> **TASK GOAL**
For the listing that follows, give again exactly the lines from the one with "index 0.46 |" to the one with "At the r²SCAN", including both.

> **MATERIAL FOR THIS EXERCISE**

=== Begin Enclosure ===

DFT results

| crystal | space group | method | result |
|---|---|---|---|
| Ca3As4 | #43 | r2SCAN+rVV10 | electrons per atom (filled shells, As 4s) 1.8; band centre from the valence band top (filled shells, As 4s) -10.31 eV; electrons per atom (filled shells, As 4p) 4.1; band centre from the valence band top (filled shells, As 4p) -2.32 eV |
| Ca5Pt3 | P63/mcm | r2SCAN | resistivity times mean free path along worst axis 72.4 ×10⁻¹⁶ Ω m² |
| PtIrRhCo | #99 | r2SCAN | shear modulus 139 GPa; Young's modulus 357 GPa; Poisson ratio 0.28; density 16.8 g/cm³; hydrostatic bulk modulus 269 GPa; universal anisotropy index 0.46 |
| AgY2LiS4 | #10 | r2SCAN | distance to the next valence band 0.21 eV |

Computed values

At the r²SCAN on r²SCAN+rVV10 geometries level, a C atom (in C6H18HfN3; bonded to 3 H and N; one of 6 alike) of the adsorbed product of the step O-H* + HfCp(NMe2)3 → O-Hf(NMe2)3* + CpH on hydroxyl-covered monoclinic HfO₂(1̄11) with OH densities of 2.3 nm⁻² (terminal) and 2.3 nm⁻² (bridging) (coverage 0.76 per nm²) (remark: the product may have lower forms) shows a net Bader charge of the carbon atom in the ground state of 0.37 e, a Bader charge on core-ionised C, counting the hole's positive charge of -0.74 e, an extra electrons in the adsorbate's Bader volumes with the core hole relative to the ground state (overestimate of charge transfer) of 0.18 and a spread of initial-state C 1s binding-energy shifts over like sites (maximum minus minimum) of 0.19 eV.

=== End Enclosure ===
=== Begin Enclosure ===

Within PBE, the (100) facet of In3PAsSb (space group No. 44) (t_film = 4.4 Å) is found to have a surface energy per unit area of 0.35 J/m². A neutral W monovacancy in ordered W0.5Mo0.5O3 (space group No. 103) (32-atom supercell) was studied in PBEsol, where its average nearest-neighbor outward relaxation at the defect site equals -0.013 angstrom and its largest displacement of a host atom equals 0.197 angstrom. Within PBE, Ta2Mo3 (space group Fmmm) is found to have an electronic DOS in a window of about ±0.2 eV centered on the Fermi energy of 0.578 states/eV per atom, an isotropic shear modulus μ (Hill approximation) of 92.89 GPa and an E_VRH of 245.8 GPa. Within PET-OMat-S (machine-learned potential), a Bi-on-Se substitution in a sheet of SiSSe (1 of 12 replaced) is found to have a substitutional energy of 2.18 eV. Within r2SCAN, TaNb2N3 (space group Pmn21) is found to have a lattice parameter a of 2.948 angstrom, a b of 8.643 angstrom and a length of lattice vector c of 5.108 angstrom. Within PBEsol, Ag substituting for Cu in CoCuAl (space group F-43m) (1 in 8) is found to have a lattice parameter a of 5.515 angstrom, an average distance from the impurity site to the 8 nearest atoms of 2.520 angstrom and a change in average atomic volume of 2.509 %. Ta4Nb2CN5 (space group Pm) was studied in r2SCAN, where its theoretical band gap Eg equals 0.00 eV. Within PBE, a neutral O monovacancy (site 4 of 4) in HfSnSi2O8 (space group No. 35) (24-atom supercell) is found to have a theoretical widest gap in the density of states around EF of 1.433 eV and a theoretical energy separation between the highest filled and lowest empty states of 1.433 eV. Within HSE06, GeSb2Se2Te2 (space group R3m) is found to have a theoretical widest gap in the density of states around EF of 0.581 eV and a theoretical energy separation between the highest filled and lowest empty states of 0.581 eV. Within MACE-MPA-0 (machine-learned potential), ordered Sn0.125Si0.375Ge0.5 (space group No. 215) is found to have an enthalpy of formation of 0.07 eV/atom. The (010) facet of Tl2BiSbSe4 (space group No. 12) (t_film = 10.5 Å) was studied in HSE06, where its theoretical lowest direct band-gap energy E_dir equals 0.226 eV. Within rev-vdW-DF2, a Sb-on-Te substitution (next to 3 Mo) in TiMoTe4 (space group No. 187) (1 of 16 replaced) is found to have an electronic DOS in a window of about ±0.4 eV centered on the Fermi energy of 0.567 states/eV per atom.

=== End Enclosure ===
=== Begin Enclosure ===

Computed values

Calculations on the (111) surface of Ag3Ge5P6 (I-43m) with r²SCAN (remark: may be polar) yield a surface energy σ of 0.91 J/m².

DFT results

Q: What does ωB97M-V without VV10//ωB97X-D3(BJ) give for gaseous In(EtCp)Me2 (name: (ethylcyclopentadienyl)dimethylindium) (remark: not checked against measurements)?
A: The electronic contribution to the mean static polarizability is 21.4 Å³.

=== End Enclosure ===

> **TASK ANSWER**
| PtIrRhCo | #99 | r2SCAN | shear modulus 139 GPa; Young's modulus 357 GPa; Poisson ratio 0.28; density 16.8 g/cm³; hydrostatic bulk modulus 269 GPa; universal anisotropy index 0.46 |
| AgY2LiS4 | #10 | r2SCAN | distance to the next valence band 0.21 eV |

Computed values

At the r²SCAN on r²SCAN+rVV10 geometries level, a C atom (in C6H18HfN3; bonded to 3 H and N; one of 6 alike) of the adsorbed product of the step O-H* + HfCp(NMe2)3 → O-Hf(NMe2)3* + CpH on hydroxyl-covered monoclinic HfO₂(1̄11) with OH densities of 2.3 nm⁻² (terminal) and 2.3 nm⁻² (bridging) (coverage 0.76 per nm²) (remark: the product may have lower forms) shows a net Bader charge of the carbon atom in the ground state of 0.37 e, a Bader charge on core-ionised C, counting the hole's positive charge of -0.74 e, an extra electrons in the adsorbate's Bader volumes with the core hole relative to the ground state (overestimate of charge transfer) of 0.18 and a spread of initial-state C 1s binding-energy shifts over like sites (maximum minus minimum) of 0.19 eV.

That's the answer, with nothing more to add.